Nothing but the lines from the one containing "Pt & vacancy-assisted" through the one containing "rutile SnO2 &", both included, should be given again, each exactly as written below.

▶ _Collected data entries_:
--- START ---

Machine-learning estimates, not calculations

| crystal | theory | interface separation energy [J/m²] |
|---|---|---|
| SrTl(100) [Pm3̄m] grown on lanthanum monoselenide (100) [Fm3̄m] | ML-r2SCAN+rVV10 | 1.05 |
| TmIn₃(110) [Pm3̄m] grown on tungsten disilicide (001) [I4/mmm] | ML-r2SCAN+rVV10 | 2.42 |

--- END ---
--- START ---

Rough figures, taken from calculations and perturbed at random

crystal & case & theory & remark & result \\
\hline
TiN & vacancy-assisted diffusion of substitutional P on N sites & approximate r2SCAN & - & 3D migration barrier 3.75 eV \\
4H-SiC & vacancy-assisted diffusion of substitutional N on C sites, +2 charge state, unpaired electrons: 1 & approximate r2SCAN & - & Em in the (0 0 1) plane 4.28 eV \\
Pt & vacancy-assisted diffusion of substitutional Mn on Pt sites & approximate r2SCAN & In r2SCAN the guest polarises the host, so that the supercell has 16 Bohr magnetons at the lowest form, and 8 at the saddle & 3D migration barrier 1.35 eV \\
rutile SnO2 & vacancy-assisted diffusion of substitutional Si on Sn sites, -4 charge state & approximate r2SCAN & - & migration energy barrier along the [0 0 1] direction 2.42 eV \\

--- END ---

▶ _Your response_:
Pt & vacancy-assisted diffusion of substitutional Mn on Pt sites & approximate r2SCAN & In r2SCAN the guest polarises the host, so that the supercell has 16 Bohr magnetons at the lowest form, and 8 at the saddle & 3D migration barrier 1.35 eV \\
rutile SnO2 & vacancy-assisted diffusion of substitutional Si on Sn sites, -4 charge state & approximate r2SCAN & - & migration energy barrier along the [0 0 1] direction 2.42 eV \\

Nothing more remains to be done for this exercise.